• _What needs to be done_
From the entries that follow, reproduce exactly and only the lines from the line with "O -5.937 -2.183 -10.814" to the line with "Zr -5.4 -1.161 -7.571", endpoints included.

• _Records supplied_
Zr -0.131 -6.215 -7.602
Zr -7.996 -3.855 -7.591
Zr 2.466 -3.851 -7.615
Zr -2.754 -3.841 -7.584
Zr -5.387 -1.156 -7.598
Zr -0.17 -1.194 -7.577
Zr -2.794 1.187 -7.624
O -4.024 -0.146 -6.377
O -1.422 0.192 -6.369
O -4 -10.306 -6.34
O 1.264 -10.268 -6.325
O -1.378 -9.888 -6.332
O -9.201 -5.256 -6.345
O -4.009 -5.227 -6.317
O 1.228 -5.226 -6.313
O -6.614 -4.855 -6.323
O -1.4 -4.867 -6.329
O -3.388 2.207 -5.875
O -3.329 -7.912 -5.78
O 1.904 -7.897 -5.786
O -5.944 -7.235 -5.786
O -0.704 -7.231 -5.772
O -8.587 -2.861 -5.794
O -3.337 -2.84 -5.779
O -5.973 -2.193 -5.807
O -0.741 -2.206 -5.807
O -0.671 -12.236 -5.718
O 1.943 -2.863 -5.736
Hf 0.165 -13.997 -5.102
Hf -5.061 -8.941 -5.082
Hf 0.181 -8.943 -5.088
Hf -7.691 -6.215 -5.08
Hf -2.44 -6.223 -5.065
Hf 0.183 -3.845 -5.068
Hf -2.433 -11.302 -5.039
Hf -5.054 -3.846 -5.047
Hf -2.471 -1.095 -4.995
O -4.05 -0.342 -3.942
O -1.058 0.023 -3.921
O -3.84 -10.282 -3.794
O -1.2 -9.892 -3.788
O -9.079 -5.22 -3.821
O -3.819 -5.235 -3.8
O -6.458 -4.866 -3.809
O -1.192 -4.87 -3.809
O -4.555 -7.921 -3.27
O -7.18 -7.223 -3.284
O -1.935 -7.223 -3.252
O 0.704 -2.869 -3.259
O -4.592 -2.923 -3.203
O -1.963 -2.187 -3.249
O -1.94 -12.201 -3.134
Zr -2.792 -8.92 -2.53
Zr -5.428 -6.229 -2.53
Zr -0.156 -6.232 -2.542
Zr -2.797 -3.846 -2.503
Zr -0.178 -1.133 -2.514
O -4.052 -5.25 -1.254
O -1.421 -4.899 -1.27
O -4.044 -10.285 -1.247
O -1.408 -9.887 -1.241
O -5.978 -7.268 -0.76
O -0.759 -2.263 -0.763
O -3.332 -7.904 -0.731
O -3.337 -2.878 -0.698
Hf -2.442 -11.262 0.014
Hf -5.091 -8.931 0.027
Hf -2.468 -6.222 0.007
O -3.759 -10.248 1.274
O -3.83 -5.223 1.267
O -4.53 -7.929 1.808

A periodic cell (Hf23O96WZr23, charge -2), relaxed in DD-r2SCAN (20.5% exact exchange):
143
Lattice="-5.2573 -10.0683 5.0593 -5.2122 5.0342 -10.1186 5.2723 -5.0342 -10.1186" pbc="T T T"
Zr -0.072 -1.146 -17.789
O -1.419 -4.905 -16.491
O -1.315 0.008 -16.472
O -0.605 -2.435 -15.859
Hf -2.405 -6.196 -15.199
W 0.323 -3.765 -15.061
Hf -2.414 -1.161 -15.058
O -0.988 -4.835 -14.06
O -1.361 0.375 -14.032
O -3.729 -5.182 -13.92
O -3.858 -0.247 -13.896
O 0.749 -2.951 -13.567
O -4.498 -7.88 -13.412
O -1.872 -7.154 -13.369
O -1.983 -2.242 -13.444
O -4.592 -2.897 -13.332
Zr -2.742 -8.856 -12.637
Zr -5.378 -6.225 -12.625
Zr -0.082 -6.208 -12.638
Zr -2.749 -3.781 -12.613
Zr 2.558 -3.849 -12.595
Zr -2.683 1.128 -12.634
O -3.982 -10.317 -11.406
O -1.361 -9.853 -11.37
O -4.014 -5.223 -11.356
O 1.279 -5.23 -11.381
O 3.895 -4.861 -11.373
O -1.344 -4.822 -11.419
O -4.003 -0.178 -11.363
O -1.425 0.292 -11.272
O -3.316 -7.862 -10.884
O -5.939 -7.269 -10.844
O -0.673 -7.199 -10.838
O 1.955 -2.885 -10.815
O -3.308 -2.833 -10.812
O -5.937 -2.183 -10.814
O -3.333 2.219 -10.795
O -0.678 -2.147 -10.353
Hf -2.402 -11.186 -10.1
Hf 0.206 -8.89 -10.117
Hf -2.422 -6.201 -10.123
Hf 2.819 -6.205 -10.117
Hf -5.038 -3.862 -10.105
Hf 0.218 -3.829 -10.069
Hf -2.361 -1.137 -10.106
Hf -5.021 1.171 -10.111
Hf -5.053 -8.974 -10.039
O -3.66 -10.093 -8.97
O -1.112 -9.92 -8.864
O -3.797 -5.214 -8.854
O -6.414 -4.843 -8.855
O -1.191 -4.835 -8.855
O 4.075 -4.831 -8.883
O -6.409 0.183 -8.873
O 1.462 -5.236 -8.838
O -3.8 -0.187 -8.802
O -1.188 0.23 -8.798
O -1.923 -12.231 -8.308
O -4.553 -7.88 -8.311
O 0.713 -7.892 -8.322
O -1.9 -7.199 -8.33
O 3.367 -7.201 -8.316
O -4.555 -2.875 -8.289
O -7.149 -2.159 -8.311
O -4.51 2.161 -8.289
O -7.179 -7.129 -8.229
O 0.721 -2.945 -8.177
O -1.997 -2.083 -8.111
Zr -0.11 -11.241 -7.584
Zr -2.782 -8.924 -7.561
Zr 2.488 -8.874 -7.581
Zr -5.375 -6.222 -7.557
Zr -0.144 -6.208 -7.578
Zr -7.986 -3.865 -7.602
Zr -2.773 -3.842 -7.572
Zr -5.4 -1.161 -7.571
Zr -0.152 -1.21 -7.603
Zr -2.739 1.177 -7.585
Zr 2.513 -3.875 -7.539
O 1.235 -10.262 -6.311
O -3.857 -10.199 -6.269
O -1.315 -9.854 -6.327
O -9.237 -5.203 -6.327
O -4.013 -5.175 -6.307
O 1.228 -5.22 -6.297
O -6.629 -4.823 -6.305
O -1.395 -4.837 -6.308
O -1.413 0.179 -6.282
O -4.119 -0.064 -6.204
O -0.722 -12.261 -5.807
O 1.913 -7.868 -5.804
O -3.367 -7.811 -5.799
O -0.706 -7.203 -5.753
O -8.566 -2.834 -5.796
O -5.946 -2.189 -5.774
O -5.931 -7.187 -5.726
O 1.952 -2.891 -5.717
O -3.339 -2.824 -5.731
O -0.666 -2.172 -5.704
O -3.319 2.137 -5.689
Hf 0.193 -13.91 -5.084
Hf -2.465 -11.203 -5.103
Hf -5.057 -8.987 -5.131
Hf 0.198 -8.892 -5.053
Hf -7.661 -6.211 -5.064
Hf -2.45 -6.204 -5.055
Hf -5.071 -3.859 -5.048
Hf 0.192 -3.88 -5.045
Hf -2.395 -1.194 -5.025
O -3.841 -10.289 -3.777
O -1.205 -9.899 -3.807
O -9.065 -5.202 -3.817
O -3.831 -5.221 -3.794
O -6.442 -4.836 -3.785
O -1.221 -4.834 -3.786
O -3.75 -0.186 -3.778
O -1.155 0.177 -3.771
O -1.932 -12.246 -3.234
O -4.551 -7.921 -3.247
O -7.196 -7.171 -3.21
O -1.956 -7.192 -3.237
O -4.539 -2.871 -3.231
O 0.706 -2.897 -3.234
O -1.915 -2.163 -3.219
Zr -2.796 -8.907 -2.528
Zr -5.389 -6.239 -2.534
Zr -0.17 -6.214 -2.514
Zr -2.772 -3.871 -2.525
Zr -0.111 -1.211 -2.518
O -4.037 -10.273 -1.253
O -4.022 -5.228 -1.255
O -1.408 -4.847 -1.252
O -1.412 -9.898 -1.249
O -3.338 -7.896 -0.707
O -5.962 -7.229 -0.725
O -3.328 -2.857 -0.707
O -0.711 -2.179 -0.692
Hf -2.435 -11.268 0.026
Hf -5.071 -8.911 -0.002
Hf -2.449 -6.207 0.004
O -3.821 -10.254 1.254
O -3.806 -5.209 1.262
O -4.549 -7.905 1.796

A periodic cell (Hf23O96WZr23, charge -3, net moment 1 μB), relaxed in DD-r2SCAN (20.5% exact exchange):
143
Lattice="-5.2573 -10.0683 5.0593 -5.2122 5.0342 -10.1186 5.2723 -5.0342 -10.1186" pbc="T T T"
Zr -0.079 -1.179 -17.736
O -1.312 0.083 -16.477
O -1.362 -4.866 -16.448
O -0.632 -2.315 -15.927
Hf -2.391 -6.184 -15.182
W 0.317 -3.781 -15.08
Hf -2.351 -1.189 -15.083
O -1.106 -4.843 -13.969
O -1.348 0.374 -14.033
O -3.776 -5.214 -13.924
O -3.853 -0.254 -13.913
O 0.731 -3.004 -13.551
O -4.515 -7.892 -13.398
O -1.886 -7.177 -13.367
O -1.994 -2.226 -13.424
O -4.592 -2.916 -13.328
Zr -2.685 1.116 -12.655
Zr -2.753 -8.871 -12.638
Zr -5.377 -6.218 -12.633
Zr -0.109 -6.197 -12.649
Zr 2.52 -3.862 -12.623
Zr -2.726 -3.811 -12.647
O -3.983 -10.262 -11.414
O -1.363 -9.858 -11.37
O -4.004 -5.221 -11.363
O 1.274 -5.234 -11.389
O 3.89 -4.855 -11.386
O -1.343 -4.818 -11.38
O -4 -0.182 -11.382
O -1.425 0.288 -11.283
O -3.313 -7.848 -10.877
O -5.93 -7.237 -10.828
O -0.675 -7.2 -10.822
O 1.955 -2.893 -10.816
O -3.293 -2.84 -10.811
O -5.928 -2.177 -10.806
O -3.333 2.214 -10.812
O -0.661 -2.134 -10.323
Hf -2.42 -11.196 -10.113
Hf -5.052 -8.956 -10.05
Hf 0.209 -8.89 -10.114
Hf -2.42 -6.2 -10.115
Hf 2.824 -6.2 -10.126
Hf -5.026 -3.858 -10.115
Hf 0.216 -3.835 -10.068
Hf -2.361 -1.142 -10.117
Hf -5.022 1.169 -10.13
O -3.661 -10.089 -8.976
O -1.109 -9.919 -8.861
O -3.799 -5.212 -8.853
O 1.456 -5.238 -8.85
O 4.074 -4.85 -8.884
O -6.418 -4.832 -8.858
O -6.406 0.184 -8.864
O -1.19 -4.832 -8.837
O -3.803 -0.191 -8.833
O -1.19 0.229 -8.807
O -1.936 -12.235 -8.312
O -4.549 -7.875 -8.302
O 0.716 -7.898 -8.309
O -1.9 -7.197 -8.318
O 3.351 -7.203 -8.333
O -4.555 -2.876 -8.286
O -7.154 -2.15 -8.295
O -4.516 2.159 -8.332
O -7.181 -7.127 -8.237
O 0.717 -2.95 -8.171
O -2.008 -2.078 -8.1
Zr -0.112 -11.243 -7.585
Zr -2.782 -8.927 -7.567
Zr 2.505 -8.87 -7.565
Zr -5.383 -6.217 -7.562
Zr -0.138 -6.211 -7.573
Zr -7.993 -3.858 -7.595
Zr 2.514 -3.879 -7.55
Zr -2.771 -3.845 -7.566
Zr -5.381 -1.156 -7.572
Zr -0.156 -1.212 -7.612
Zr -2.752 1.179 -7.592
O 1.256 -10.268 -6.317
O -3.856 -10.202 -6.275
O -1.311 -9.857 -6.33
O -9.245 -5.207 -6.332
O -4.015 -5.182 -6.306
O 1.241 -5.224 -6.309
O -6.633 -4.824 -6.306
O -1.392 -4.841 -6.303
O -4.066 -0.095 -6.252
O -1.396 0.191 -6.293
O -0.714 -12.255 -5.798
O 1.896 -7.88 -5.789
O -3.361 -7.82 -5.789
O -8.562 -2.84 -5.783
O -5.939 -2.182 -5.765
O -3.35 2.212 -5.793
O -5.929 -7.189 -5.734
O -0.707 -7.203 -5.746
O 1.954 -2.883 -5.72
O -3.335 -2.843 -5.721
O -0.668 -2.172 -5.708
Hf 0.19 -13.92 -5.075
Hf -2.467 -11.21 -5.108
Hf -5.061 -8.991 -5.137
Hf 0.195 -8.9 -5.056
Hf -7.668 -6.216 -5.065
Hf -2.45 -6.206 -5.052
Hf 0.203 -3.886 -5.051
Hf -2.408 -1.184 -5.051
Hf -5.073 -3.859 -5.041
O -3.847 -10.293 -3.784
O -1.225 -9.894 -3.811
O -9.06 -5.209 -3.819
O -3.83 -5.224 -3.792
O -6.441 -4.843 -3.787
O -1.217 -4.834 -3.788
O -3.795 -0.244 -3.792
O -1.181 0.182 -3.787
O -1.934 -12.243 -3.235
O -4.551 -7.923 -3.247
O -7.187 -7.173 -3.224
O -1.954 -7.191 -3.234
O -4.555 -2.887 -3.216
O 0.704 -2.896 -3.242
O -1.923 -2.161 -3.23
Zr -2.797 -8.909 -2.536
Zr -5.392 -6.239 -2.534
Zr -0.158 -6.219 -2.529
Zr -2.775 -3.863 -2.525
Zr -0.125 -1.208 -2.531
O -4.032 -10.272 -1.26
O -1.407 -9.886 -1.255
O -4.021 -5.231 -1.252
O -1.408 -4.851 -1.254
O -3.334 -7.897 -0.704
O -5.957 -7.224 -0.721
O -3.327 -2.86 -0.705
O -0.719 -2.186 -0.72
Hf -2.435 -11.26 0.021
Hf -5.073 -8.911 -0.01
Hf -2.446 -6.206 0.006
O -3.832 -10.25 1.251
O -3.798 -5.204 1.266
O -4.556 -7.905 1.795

• _Your solution_
O -5.937 -2.183 -10.814
O -3.333 2.219 -10.795
O -0.678 -2.147 -10.353
Hf -2.402 -11.186 -10.1
Hf 0.206 -8.89 -10.117
Hf -2.422 -6.201 -10.123
Hf 2.819 -6.205 -10.117
Hf -5.038 -3.862 -10.105
Hf 0.218 -3.829 -10.069
Hf -2.361 -1.137 -10.106
Hf -5.021 1.171 -10.111
Hf -5.053 -8.974 -10.039
O -3.66 -10.093 -8.97
O -1.112 -9.92 -8.864
O -3.797 -5.214 -8.854
O -6.414 -4.843 -8.855
O -1.191 -4.835 -8.855
O 4.075 -4.831 -8.883
O -6.409 0.183 -8.873
O 1.462 -5.236 -8.838
O -3.8 -0.187 -8.802
O -1.188 0.23 -8.798
O -1.923 -12.231 -8.308
O -4.553 -7.88 -8.311
O 0.713 -7.892 -8.322
O -1.9 -7.199 -8.33
O 3.367 -7.201 -8.316
O -4.555 -2.875 -8.289
O -7.149 -2.159 -8.311
O -4.51 2.161 -8.289
O -7.179 -7.129 -8.229
O 0.721 -2.945 -8.177
O -1.997 -2.083 -8.111
Zr -0.11 -11.241 -7.584
Zr -2.782 -8.924 -7.561
Zr 2.488 -8.874 -7.581
Zr -5.375 -6.222 -7.557
Zr -0.144 -6.208 -7.578
Zr -7.986 -3.865 -7.602
Zr -2.773 -3.842 -7.572
Zr -5.4 -1.161 -7.571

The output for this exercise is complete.